[Your task] Copy each line of the listing where the word "r²SCAN" can be found.

■ ■ ■ ■ ■ ■ ■

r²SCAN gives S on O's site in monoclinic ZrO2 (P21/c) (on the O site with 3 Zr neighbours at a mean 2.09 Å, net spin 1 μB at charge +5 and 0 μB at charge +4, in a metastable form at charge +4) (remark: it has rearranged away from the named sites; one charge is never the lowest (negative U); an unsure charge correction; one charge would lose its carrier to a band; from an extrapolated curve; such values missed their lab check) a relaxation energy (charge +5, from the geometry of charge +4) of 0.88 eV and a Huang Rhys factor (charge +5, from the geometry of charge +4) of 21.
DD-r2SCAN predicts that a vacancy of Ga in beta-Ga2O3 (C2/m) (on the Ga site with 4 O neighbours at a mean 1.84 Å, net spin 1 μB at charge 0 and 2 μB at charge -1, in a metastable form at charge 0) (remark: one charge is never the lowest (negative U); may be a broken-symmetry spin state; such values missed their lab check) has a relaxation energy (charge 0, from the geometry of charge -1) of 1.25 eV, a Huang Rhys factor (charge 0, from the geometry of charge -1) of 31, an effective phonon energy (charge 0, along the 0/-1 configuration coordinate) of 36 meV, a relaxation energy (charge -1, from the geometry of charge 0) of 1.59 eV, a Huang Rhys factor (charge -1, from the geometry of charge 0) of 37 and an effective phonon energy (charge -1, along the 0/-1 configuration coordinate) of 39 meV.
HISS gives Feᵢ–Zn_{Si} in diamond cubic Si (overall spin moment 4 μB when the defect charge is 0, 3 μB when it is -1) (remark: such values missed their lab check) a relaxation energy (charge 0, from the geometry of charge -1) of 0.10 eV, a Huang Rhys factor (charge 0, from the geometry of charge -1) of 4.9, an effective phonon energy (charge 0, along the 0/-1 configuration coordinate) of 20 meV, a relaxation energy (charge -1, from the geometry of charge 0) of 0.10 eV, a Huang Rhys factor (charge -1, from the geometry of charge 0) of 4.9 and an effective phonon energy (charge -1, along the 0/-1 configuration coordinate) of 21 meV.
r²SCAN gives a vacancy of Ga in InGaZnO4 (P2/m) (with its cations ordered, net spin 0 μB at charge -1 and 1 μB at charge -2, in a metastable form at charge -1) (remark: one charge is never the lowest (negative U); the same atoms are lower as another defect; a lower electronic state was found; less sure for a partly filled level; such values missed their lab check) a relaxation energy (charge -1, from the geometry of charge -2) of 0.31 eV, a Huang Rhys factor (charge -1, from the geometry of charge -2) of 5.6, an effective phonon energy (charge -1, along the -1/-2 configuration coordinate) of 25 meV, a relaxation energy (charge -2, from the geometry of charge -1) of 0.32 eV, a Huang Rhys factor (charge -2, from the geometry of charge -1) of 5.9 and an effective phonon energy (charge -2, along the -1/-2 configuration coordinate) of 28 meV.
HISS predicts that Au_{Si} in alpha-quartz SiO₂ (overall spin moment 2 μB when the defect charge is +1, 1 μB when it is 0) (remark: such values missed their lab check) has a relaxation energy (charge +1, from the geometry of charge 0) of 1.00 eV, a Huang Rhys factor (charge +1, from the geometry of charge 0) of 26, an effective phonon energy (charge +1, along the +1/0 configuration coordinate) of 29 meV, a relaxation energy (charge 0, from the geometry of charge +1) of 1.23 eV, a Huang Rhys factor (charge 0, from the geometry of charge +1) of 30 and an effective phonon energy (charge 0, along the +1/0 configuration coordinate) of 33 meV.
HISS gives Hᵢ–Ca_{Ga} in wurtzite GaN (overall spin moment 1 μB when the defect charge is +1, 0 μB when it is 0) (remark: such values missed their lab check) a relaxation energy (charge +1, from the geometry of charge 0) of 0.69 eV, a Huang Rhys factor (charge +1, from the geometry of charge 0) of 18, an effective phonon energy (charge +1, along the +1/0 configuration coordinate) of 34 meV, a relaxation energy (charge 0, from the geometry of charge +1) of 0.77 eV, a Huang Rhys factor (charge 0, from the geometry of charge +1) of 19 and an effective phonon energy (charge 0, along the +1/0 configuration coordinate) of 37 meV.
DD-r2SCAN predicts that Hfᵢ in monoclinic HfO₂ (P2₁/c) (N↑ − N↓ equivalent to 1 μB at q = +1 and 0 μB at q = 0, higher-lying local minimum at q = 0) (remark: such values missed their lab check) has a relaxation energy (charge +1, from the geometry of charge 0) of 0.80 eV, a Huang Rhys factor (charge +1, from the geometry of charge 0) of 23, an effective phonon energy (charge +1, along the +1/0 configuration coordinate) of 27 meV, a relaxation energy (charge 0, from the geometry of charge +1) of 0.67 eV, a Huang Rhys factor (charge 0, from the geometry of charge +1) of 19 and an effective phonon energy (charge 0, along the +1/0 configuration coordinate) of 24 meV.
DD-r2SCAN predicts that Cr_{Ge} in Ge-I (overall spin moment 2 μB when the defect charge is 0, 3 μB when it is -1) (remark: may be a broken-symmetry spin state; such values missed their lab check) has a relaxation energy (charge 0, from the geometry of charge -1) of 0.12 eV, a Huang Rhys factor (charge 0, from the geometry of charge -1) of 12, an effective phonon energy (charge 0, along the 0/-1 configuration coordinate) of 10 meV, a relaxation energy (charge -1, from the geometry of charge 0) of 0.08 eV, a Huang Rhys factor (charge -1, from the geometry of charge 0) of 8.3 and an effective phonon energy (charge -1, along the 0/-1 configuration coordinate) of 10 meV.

■ ■ ■ ■ ■ ■ ■

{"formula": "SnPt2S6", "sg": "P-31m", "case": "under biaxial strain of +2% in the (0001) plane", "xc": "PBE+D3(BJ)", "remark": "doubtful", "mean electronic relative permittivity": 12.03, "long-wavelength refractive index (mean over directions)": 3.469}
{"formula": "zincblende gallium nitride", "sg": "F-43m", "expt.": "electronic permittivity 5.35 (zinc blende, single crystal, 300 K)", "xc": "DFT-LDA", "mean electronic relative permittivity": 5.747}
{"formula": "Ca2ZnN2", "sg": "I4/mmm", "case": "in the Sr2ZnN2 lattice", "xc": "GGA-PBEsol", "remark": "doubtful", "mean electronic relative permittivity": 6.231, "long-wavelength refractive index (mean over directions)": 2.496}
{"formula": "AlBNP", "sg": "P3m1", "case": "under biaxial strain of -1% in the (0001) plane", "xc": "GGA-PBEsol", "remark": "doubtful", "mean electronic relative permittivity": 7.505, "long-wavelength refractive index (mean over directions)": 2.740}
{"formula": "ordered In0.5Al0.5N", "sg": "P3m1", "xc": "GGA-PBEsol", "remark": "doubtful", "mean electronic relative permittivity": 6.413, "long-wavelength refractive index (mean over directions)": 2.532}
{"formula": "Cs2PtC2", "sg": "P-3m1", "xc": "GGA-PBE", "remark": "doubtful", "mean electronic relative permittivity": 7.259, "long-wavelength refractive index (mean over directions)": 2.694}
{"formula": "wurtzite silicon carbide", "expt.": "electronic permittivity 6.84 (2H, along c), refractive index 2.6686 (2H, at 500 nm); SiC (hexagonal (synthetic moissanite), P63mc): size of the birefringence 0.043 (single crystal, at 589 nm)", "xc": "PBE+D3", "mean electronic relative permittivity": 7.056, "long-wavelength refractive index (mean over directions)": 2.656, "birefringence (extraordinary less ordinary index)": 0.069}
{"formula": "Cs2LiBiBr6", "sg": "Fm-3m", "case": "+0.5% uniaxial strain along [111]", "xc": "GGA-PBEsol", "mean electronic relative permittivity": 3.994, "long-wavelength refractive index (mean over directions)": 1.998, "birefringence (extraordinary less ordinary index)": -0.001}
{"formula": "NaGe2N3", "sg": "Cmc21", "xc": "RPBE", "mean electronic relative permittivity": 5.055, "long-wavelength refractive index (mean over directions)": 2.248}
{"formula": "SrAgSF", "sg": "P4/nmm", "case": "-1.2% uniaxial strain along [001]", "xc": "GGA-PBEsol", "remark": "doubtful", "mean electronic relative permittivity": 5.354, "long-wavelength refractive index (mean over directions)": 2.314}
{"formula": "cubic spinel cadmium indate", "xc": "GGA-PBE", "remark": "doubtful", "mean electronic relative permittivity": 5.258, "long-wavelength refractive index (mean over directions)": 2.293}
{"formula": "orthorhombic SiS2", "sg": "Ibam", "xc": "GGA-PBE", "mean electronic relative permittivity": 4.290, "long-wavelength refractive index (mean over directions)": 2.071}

■ ■ ■ ■ ■ ■ ■

[The completed task]
r²SCAN gives S on O's site in monoclinic ZrO2 (P21/c) (on the O site with 3 Zr neighbours at a mean 2.09 Å, net spin 1 μB at charge +5 and 0 μB at charge +4, in a metastable form at charge +4) (remark: it has rearranged away from the named sites; one charge is never the lowest (negative U); an unsure charge correction; one charge would lose its carrier to a band; from an extrapolated curve; such values missed their lab check) a relaxation energy (charge +5, from the geometry of charge +4) of 0.88 eV and a Huang Rhys factor (charge +5, from the geometry of charge +4) of 21.
r²SCAN gives a vacancy of Ga in InGaZnO4 (P2/m) (with its cations ordered, net spin 0 μB at charge -1 and 1 μB at charge -2, in a metastable form at charge -1) (remark: one charge is never the lowest (negative U); the same atoms are lower as another defect; a lower electronic state was found; less sure for a partly filled level; such values missed their lab check) a relaxation energy (charge -1, from the geometry of charge -2) of 0.31 eV, a Huang Rhys factor (charge -1, from the geometry of charge -2) of 5.6, an effective phonon energy (charge -1, along the -1/-2 configuration coordinate) of 25 meV, a relaxation energy (charge -2, from the geometry of charge -1) of 0.32 eV, a Huang Rhys factor (charge -2, from the geometry of charge -1) of 5.9 and an effective phonon energy (charge -2, along the -1/-2 configuration coordinate) of 28 meV.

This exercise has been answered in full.